Scan the records below for the line containing "β-Ga2O3 (C2/m), W" and the line containing "zincblende SiGe, V_Si–B_Ge, alloy". Copy both, plus every line between, exactly.

═══ Data for the task ═══

DFT results

m-HfO2, V_O–Nb_Hf, O site, CN = 3 (Hf), d_avg = 2.08 Å, M = 0 μB (q = +3), 1 μB (q = +2) by DD-r2SCAN (remark: the pair isn't bound at some charges; such barriers missed their lab check, and real ones can be far lower) -> Marcus-theory energy barrier to electron capture, initial charge +3 0.87 eV
β-Ga2O3 (C2/m), W on Ga's site, on the Ga site with 6 O neighbours at a mean 2.00 Å, net spin 0 μB at charge +3 and 1 μB at charge +2 by DFT-r2SCAN (remark: such barriers missed their lab check, and real ones can be far lower) -> Marcus-theory energy barrier to electron capture, initial charge +3 0.14 eV
zincblende SiGe, V_Si–B_Ge, alloy with ordered site occupancy, spin-only moment 0 μ_B at charge state +1, 1 μ_B at charge state 0 by DFT-HSE06 (remark: the carrier changes its orbital on the way; such barriers missed their lab check, and real ones can be far lower) -> Marcus-theory energy barrier to electron capture, initial charge +1 1.32 eV, classical hole capture barrier at charge 0 from the configuration coordinate diagram 0.00 eV, Marcus barrier for hole capture in charge state 0 0.00 eV
Si, H_i–Se_Si, M_tot = 0 μ_B at q = +1, M_tot = 1 μ_B at q = 0 by HISS (remark: depends on the cell's size; such barriers missed their lab check, and real ones can be far lower) -> Marcus-theory energy barrier to electron capture, initial charge +1 0.00 eV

═══

### Solution
β-Ga2O3 (C2/m), W on Ga's site, on the Ga site with 6 O neighbours at a mean 2.00 Å, net spin 0 μB at charge +3 and 1 μB at charge +2 by DFT-r2SCAN (remark: such barriers missed their lab check, and real ones can be far lower) -> Marcus-theory energy barrier to electron capture, initial charge +3 0.14 eV
zincblende SiGe, V_Si–B_Ge, alloy with ordered site occupancy, spin-only moment 0 μ_B at charge state +1, 1 μ_B at charge state 0 by DFT-HSE06 (remark: the carrier changes its orbital on the way; such barriers missed their lab check, and real ones can be far lower) -> Marcus-theory energy barrier to electron capture, initial charge +1 1.32 eV, classical hole capture barrier at charge 0 from the configuration coordinate diagram 0.00 eV, Marcus barrier for hole capture in charge state 0 0.00 eV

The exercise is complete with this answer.